WHAT YOU HAVE TO DO
Copy nothing but the lines below running from the line containing "r2SCAN+SOC results" through the line containing "0.188 states/eV per atom", both end lines included.

Stored data entries:
·····

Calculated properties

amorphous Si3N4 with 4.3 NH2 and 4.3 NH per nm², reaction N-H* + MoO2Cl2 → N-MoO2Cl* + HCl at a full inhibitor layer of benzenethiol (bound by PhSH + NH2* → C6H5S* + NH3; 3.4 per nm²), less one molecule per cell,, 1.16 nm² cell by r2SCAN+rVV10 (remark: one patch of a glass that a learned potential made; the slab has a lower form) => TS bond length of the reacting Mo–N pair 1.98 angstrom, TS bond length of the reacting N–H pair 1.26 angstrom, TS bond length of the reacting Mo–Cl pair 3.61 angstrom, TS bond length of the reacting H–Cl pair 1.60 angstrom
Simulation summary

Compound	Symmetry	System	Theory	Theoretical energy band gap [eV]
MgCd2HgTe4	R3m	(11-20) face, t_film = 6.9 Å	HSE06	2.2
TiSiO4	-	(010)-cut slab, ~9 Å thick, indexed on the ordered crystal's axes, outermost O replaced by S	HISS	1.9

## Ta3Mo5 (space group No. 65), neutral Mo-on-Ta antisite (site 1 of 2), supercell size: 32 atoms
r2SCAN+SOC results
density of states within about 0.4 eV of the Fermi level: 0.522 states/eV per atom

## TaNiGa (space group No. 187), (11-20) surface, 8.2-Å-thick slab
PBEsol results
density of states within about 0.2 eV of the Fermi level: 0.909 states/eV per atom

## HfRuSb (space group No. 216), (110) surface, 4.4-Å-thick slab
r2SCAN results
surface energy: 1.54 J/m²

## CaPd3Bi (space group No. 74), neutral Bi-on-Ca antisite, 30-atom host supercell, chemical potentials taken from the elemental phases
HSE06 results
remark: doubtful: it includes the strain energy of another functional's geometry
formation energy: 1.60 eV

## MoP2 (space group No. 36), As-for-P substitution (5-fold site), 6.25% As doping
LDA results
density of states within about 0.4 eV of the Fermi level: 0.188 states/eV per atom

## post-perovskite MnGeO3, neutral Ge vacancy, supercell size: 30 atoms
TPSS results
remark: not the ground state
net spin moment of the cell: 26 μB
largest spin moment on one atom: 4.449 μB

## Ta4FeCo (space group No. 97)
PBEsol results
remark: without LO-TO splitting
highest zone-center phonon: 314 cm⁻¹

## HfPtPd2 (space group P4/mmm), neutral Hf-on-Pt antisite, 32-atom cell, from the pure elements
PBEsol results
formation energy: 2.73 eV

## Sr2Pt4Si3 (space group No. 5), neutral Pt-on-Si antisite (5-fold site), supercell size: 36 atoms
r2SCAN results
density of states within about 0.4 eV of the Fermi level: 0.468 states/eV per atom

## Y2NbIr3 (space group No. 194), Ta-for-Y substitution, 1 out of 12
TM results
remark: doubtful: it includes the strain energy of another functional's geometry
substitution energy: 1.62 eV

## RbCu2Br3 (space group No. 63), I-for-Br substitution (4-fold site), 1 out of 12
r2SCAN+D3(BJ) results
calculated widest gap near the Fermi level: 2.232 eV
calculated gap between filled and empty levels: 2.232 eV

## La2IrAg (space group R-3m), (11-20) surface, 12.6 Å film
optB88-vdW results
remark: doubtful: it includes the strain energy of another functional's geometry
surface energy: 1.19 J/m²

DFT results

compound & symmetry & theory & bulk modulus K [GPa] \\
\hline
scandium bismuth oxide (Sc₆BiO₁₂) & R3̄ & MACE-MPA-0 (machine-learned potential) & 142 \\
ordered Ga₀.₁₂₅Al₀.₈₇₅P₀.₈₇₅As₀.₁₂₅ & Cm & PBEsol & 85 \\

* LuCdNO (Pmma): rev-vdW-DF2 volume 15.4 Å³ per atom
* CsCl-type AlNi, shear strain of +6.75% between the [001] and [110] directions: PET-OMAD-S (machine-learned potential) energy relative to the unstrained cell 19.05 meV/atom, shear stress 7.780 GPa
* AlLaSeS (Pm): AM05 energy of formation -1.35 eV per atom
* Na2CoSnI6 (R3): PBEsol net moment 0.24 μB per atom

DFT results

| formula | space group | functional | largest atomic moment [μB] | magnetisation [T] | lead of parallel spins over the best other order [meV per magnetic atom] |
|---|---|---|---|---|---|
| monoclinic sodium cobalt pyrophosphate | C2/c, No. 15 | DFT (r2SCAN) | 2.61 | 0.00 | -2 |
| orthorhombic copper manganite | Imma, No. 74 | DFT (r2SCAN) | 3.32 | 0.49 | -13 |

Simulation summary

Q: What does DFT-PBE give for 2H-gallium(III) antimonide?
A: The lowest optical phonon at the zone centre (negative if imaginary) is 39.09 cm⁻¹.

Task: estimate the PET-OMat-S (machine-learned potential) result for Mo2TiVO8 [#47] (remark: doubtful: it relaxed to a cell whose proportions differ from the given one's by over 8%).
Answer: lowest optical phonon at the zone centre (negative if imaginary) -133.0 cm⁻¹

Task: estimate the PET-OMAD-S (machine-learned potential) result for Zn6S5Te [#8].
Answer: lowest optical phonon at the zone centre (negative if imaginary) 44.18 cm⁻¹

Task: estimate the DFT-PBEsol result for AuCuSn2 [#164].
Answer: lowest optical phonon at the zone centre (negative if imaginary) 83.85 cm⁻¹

·····

ANSWER TO THIS PROBLEM
r2SCAN+SOC results
density of states within about 0.4 eV of the Fermi level: 0.522 states/eV per atom

## TaNiGa (space group No. 187), (11-20) surface, 8.2-Å-thick slab
PBEsol results
density of states within about 0.2 eV of the Fermi level: 0.909 states/eV per atom

## HfRuSb (space group No. 216), (110) surface, 4.4-Å-thick slab
r2SCAN results
surface energy: 1.54 J/m²

## CaPd3Bi (space group No. 74), neutral Bi-on-Ca antisite, 30-atom host supercell, chemical potentials taken from the elemental phases
HSE06 results
remark: doubtful: it includes the strain energy of another functional's geometry
formation energy: 1.60 eV

## MoP2 (space group No. 36), As-for-P substitution (5-fold site), 6.25% As doping
LDA results
density of states within about 0.4 eV of the Fermi level: 0.188 states/eV per atom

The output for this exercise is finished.